*Action item*.
Your answer must consist solely of the lines from the start of the entries below through the line with "13.45 GPa |", unchanged.

(Stored data entries)

| formula | symmetry | system | method | result |
|---|---|---|---|---|
| SiC4 | R3m | +2% biaxial strain in the (0001) plane, other dimensions held | GGA-PBE | energy relative to the unstrained structure 13.09 meV atom⁻¹; mean in-plane stress σ_∥ (positive = tensile) 13.45 GPa |
| beryllium hafnium titanium silicide (Be4HfTi3Si4) | P2/m | +3% shear, axes [010] and [001] | SevenNet-0 (machine-learned potential) | energy relative to the unstrained structure 3.920 meV atom⁻¹; shear stress component 3.124 GPa |
| indium aluminum nitride (InAlN2) | Pna21 | -1% strain applied along the [010] axis | MACE-MPA-0 (machine-learned potential) | energy relative to the unstrained structure 0.807 meV atom⁻¹; σ (uniaxial, tension positive) -2.001 GPa |
| alpha-CsPbBr3 | - | ε = -2.4% along [111], all other strain components zero | PBE+D3(BJ) | energy relative to the unstrained structure 2.122 meV atom⁻¹; σ (uniaxial, tension positive) -0.685 GPa |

*Task answer*.
| formula | symmetry | system | method | result |
|---|---|---|---|---|
| SiC4 | R3m | +2% biaxial strain in the (0001) plane, other dimensions held | GGA-PBE | energy relative to the unstrained structure 13.09 meV atom⁻¹; mean in-plane stress σ_∥ (positive = tensile) 13.45 GPa |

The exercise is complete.